### [What you should do]
In the listing below, find the line containing "Zn 2.659 8.563 8.596" and the line containing "O 0.616 3.749 0.844". Repeat exactly those two lines and every line between them, nothing more.

### [Records supplied]

——

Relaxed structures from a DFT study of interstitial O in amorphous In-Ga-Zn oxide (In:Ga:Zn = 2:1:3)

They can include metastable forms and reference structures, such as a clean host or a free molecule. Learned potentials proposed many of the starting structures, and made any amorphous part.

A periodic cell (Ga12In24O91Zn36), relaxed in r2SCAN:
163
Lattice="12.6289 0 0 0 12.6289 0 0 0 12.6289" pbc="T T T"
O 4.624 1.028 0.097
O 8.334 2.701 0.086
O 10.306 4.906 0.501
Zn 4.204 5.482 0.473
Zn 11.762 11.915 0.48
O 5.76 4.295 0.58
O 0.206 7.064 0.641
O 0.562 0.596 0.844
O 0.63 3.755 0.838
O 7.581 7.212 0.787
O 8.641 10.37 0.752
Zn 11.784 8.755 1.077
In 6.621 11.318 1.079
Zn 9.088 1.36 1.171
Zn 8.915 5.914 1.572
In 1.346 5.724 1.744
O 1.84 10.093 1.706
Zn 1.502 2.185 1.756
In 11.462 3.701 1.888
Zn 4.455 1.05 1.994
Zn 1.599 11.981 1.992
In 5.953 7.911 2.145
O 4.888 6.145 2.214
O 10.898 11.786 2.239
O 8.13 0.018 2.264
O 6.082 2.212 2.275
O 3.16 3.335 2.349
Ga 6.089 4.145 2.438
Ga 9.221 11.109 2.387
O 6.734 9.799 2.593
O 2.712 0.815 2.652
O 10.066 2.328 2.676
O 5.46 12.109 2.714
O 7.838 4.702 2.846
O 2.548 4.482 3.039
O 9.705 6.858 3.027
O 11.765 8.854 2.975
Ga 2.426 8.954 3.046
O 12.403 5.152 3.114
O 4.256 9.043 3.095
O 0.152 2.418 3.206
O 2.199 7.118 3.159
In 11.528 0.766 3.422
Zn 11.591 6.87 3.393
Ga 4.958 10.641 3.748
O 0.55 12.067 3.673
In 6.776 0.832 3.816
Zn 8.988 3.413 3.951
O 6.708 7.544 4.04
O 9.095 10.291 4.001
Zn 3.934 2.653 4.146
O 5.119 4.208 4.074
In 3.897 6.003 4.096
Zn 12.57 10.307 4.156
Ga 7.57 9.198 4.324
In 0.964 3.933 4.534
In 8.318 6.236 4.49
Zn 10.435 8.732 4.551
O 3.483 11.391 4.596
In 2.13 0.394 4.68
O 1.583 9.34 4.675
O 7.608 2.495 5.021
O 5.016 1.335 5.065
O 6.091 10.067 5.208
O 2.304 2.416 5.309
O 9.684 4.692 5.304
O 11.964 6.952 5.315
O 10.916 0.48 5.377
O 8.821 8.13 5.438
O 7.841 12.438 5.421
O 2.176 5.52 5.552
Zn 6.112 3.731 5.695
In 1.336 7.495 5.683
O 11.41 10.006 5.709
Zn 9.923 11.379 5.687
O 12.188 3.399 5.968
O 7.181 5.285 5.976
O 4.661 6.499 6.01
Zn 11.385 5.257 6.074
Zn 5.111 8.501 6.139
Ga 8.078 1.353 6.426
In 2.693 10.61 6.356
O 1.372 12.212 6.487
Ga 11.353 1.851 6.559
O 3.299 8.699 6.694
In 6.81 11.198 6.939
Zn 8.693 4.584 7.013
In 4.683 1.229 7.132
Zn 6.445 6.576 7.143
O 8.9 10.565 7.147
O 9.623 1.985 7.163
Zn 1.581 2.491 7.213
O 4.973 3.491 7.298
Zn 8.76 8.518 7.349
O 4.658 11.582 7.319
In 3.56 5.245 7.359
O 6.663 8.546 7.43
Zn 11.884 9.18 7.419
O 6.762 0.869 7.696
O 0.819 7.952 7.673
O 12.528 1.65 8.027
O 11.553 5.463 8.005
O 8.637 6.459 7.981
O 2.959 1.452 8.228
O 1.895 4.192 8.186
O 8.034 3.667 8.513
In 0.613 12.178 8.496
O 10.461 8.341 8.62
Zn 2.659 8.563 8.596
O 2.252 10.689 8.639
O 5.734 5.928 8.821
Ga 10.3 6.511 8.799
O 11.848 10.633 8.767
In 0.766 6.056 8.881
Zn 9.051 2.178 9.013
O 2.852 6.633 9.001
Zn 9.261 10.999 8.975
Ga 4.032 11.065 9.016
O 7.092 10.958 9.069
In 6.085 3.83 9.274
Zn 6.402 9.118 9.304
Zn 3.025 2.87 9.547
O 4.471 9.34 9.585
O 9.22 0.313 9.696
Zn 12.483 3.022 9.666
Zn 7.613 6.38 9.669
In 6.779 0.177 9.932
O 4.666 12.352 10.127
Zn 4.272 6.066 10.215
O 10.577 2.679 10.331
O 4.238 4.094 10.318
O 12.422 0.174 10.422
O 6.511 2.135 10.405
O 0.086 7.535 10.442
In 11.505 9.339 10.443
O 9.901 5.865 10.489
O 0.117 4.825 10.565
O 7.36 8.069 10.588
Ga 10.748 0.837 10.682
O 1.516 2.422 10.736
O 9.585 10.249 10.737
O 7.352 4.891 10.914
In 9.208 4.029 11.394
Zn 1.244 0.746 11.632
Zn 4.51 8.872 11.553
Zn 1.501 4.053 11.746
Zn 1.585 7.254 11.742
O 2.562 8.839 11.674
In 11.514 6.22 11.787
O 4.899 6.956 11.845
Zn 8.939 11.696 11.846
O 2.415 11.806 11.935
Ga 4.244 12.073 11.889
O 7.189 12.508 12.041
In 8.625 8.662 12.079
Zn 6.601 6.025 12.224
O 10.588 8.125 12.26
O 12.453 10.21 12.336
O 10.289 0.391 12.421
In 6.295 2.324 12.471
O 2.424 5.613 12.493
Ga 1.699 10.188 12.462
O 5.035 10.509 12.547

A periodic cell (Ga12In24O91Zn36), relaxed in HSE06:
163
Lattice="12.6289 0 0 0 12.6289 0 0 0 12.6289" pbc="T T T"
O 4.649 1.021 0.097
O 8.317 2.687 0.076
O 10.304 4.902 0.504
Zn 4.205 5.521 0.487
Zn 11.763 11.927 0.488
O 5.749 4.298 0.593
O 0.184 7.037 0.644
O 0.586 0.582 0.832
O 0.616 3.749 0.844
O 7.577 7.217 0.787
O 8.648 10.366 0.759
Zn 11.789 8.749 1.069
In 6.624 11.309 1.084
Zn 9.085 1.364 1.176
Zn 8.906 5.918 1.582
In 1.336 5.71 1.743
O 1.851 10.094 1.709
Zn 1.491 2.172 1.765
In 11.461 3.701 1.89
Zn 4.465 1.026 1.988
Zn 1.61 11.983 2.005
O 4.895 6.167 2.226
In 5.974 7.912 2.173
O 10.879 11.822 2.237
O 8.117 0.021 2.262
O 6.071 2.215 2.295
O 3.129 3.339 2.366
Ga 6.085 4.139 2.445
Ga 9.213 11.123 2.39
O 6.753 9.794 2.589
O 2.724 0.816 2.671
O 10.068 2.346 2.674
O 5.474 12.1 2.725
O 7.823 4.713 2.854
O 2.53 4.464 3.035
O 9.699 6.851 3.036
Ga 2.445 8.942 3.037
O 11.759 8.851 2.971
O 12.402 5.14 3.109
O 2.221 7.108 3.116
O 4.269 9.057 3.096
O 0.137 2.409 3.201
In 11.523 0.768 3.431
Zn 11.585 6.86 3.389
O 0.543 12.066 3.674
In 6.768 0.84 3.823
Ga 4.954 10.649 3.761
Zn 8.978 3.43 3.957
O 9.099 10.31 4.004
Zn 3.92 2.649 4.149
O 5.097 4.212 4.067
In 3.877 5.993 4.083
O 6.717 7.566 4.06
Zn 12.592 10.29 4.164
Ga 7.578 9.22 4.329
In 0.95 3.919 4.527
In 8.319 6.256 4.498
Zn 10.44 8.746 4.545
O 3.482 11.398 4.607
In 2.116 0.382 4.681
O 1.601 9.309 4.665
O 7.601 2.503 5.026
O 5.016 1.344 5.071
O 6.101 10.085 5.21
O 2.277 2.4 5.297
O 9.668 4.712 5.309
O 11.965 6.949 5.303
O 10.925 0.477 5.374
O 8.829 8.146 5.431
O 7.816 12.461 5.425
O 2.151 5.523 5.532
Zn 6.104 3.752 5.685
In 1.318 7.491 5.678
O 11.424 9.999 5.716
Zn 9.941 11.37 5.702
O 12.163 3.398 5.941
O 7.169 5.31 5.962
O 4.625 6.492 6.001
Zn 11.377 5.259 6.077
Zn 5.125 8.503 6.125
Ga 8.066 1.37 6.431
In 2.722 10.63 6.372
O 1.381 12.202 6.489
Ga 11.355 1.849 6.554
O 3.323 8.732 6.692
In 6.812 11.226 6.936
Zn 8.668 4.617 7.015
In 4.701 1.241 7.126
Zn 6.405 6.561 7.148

——

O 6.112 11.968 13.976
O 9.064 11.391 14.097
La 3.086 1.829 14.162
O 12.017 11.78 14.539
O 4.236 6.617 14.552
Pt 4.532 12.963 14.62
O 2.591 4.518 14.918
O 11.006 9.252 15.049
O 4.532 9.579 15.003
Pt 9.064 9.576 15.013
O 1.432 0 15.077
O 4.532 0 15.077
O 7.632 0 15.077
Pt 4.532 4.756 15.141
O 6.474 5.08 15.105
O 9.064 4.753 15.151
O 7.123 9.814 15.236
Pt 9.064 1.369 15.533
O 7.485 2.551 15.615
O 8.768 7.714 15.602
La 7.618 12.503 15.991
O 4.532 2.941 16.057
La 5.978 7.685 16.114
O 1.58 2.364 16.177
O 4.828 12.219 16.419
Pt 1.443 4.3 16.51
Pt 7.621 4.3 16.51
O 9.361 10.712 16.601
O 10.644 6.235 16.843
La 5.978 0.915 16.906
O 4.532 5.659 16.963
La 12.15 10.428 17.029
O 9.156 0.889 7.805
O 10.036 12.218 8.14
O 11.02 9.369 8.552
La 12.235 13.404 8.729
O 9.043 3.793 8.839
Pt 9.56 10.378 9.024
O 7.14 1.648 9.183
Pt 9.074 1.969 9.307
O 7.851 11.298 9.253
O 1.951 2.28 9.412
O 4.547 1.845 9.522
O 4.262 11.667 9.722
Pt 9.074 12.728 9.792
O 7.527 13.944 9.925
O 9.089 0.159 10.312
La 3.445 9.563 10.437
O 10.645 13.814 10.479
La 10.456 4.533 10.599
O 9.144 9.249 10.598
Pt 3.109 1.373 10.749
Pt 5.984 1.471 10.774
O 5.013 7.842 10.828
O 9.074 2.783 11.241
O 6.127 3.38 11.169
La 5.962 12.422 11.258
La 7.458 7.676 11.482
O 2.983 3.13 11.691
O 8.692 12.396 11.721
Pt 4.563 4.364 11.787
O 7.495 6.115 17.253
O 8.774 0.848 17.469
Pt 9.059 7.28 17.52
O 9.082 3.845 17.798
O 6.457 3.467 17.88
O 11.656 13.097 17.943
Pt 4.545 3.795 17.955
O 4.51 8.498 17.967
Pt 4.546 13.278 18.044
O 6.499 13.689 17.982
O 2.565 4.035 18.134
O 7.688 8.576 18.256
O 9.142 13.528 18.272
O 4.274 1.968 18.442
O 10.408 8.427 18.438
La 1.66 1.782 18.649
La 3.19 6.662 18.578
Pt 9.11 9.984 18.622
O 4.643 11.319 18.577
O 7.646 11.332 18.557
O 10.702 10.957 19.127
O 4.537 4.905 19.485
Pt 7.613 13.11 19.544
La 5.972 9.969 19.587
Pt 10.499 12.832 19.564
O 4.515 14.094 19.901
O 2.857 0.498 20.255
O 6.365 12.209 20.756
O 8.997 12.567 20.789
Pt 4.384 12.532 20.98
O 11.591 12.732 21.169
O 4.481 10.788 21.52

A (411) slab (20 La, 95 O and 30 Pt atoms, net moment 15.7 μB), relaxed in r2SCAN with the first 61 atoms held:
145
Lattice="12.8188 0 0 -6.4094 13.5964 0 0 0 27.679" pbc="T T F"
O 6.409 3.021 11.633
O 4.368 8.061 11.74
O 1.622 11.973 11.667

——

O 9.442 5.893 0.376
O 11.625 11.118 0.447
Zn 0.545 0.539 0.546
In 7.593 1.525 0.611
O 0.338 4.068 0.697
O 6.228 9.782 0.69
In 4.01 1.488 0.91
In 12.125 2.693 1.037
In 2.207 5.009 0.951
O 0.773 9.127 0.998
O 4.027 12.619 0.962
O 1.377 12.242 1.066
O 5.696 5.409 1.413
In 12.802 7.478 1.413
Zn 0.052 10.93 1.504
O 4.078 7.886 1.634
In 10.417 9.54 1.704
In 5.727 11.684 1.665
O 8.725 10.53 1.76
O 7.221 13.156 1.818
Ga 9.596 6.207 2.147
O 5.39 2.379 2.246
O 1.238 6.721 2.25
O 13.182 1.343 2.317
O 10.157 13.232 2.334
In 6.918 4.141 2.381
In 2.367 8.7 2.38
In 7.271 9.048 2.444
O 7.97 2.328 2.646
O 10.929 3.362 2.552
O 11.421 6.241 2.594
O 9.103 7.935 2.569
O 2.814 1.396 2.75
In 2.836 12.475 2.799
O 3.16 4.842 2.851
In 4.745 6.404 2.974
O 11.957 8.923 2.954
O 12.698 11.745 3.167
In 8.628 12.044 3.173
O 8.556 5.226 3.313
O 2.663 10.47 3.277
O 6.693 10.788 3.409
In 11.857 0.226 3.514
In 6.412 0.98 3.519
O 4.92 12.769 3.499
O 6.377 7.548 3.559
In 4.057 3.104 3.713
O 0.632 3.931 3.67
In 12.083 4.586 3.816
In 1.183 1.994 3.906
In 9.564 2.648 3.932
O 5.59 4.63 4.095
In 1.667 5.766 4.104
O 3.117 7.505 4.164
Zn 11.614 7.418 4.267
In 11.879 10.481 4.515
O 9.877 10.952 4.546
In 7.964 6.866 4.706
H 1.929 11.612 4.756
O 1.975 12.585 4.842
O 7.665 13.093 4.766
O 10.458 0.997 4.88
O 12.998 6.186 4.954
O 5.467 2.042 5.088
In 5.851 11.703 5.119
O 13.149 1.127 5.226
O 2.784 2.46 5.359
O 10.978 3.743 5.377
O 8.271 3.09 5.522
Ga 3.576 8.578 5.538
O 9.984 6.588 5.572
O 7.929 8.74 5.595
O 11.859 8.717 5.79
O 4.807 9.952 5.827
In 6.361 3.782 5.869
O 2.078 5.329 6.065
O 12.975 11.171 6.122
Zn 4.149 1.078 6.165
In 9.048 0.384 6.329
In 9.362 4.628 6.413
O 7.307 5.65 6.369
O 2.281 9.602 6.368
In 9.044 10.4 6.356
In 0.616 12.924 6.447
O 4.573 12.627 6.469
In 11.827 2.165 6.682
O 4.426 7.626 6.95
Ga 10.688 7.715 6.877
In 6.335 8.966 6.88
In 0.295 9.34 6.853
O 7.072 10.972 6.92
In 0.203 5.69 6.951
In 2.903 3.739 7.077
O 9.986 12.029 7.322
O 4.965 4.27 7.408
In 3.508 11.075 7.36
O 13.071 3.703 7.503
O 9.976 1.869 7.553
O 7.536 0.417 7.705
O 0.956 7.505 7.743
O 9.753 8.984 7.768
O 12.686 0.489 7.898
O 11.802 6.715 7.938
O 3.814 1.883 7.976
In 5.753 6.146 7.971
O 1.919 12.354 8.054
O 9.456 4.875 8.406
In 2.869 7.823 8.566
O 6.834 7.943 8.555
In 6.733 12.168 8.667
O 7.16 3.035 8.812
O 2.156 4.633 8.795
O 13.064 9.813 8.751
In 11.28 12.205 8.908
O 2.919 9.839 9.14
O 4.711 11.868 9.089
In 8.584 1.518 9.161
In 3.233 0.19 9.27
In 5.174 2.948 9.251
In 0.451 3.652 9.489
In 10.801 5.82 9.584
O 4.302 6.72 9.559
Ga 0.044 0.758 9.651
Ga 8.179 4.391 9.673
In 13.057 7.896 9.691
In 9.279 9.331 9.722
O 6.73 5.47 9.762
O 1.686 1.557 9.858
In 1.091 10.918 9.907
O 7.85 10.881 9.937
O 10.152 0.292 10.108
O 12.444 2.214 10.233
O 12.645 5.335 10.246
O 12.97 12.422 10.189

——

### [Answer section]
Zn 2.659 8.563 8.596
O 2.252 10.689 8.639
O 5.734 5.928 8.821
Ga 10.3 6.511 8.799
O 11.848 10.633 8.767
In 0.766 6.056 8.881
Zn 9.051 2.178 9.013
O 2.852 6.633 9.001
Zn 9.261 10.999 8.975
Ga 4.032 11.065 9.016
O 7.092 10.958 9.069
In 6.085 3.83 9.274
Zn 6.402 9.118 9.304
Zn 3.025 2.87 9.547
O 4.471 9.34 9.585
O 9.22 0.313 9.696
Zn 12.483 3.022 9.666
Zn 7.613 6.38 9.669
In 6.779 0.177 9.932
O 4.666 12.352 10.127
Zn 4.272 6.066 10.215
O 10.577 2.679 10.331
O 4.238 4.094 10.318
O 12.422 0.174 10.422
O 6.511 2.135 10.405
O 0.086 7.535 10.442
In 11.505 9.339 10.443
O 9.901 5.865 10.489
O 0.117 4.825 10.565
O 7.36 8.069 10.588
Ga 10.748 0.837 10.682
O 1.516 2.422 10.736
O 9.585 10.249 10.737
O 7.352 4.891 10.914
In 9.208 4.029 11.394
Zn 1.244 0.746 11.632
Zn 4.51 8.872 11.553
Zn 1.501 4.053 11.746
Zn 1.585 7.254 11.742
O 2.562 8.839 11.674
In 11.514 6.22 11.787
O 4.899 6.956 11.845
Zn 8.939 11.696 11.846
O 2.415 11.806 11.935
Ga 4.244 12.073 11.889
O 7.189 12.508 12.041
In 8.625 8.662 12.079
Zn 6.601 6.025 12.224
O 10.588 8.125 12.26
O 12.453 10.21 12.336
O 10.289 0.391 12.421
In 6.295 2.324 12.471
O 2.424 5.613 12.493
Ga 1.699 10.188 12.462
O 5.035 10.509 12.547

A periodic cell (Ga12In24O91Zn36), relaxed in HSE06:
163
Lattice="12.6289 0 0 0 12.6289 0 0 0 12.6289" pbc="T T T"
O 4.649 1.021 0.097
O 8.317 2.687 0.076
O 10.304 4.902 0.504
Zn 4.205 5.521 0.487
Zn 11.763 11.927 0.488
O 5.749 4.298 0.593
O 0.184 7.037 0.644
O 0.586 0.582 0.832
O 0.616 3.749 0.844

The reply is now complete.